### The task
Write out again, exactly, the lines below starting at the one with "antisite Se on" and ending at the one with "per atom 9.3".
(Extracted material)
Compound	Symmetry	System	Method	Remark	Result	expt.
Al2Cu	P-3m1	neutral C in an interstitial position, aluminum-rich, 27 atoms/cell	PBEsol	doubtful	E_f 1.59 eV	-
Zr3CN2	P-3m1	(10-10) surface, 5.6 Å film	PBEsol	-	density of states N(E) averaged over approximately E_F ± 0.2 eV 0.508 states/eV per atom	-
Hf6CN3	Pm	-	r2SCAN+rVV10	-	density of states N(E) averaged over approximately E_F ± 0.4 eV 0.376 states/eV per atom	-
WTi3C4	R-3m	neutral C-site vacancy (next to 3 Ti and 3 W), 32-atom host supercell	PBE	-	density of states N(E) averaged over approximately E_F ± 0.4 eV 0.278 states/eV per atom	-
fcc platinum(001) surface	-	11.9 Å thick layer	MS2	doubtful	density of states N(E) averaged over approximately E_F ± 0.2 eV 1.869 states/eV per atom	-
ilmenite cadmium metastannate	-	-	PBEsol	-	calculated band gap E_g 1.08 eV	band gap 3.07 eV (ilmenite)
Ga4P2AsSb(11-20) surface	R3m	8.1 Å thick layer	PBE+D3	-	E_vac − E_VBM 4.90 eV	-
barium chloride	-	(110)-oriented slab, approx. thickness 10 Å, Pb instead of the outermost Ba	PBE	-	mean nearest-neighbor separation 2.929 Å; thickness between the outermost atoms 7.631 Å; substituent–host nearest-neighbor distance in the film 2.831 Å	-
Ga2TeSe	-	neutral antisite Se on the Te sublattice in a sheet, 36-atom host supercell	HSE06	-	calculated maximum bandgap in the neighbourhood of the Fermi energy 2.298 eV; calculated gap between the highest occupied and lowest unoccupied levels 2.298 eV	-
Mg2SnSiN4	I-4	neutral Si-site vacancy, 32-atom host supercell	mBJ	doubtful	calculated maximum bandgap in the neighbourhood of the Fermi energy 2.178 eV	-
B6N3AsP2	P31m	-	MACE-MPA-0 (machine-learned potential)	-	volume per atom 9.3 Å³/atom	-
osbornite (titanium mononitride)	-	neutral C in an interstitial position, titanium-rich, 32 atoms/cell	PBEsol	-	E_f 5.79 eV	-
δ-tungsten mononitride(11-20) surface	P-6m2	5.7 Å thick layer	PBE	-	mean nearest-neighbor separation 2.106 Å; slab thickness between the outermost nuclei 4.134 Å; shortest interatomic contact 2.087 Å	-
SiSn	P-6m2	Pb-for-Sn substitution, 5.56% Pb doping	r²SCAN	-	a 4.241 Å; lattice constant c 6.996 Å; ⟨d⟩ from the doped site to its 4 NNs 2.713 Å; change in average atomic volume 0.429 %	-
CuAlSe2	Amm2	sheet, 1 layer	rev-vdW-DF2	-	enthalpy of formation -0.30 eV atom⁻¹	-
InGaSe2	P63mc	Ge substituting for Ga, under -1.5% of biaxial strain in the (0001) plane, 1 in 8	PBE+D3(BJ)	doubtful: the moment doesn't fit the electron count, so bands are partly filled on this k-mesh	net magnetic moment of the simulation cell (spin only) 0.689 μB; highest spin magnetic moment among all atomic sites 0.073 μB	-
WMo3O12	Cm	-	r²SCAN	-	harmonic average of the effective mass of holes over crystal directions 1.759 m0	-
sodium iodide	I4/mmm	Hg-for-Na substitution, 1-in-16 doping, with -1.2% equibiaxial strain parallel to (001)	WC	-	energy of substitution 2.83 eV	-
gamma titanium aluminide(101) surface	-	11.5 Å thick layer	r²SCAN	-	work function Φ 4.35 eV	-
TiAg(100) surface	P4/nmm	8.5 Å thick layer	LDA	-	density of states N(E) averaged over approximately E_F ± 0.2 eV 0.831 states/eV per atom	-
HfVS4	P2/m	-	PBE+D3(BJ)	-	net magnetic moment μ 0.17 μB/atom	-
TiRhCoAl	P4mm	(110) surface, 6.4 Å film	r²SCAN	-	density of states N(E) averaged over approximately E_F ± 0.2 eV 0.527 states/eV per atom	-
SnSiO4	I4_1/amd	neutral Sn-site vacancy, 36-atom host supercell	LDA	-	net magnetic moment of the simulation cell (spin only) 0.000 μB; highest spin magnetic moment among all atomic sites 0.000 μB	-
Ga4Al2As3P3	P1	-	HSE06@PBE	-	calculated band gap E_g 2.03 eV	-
(End Extracted material)
### Solved exercise
Ga2TeSe	-	neutral antisite Se on the Te sublattice in a sheet, 36-atom host supercell	HSE06	-	calculated maximum bandgap in the neighbourhood of the Fermi energy 2.298 eV; calculated gap between the highest occupied and lowest unoccupied levels 2.298 eV	-
Mg2SnSiN4	I-4	neutral Si-site vacancy, 32-atom host supercell	mBJ	doubtful	calculated maximum bandgap in the neighbourhood of the Fermi energy 2.178 eV	-
B6N3AsP2	P31m	-	MACE-MPA-0 (machine-learned potential)	-	volume per atom 9.3 Å³/atom	-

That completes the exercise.